__PROBLEM TO WORK ON__
Even if a line seems odd, print it as it is, and include every record.

[Data items]
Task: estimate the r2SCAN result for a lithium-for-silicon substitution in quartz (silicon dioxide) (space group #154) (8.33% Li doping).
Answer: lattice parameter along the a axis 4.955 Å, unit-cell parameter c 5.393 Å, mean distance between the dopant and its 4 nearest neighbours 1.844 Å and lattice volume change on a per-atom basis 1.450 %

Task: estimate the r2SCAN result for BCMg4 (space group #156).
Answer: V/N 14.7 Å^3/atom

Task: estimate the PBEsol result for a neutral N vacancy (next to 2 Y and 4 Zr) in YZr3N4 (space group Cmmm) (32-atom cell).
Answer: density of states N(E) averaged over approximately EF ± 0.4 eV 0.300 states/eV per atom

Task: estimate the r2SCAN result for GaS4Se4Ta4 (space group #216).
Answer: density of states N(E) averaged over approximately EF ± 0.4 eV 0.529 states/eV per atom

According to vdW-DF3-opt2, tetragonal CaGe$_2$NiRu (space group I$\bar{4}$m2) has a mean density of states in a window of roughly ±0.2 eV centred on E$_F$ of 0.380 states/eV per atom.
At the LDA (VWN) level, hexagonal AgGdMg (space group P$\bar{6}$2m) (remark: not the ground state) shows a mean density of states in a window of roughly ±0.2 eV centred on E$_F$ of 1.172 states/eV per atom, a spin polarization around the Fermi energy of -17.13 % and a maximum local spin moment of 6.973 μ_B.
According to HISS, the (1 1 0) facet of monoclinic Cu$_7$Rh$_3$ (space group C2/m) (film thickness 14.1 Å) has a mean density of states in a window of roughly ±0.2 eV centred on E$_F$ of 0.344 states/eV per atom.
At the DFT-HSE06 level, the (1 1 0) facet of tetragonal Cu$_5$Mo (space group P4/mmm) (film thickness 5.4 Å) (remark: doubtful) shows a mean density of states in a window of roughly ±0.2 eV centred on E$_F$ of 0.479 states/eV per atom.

__EXERCISE RESPONSE__
Task: estimate the r2SCAN result for a lithium-for-silicon substitution in quartz (silicon dioxide) (space group #154) (8.33% Li doping).
Answer: lattice parameter along the a axis 4.955 Å, unit-cell parameter c 5.393 Å, mean distance between the dopant and its 4 nearest neighbours 1.844 Å and lattice volume change on a per-atom basis 1.450 %

Task: estimate the r2SCAN result for BCMg4 (space group #156).
Answer: V/N 14.7 Å^3/atom

Task: estimate the PBEsol result for a neutral N vacancy (next to 2 Y and 4 Zr) in YZr3N4 (space group Cmmm) (32-atom cell).
Answer: density of states N(E) averaged over approximately EF ± 0.4 eV 0.300 states/eV per atom

Task: estimate the r2SCAN result for GaS4Se4Ta4 (space group #216).
Answer: density of states N(E) averaged over approximately EF ± 0.4 eV 0.529 states/eV per atom

According to vdW-DF3-opt2, tetragonal CaGe$_2$NiRu (space group I$\bar{4}$m2) has a mean density of states in a window of roughly ±0.2 eV centred on E$_F$ of 0.380 states/eV per atom.
At the LDA (VWN) level, hexagonal AgGdMg (space group P$\bar{6}$2m) (remark: not the ground state) shows a mean density of states in a window of roughly ±0.2 eV centred on E$_F$ of 1.172 states/eV per atom, a spin polarization around the Fermi energy of -17.13 % and a maximum local spin moment of 6.973 μ_B.
According to HISS, the (1 1 0) facet of monoclinic Cu$_7$Rh$_3$ (space group C2/m) (film thickness 14.1 Å) has a mean density of states in a window of roughly ±0.2 eV centred on E$_F$ of 0.344 states/eV per atom.
At the DFT-HSE06 level, the (1 1 0) facet of tetragonal Cu$_5$Mo (space group P4/mmm) (film thickness 5.4 Å) (remark: doubtful) shows a mean density of states in a window of roughly ±0.2 eV centred on E$_F$ of 0.479 states/eV per atom.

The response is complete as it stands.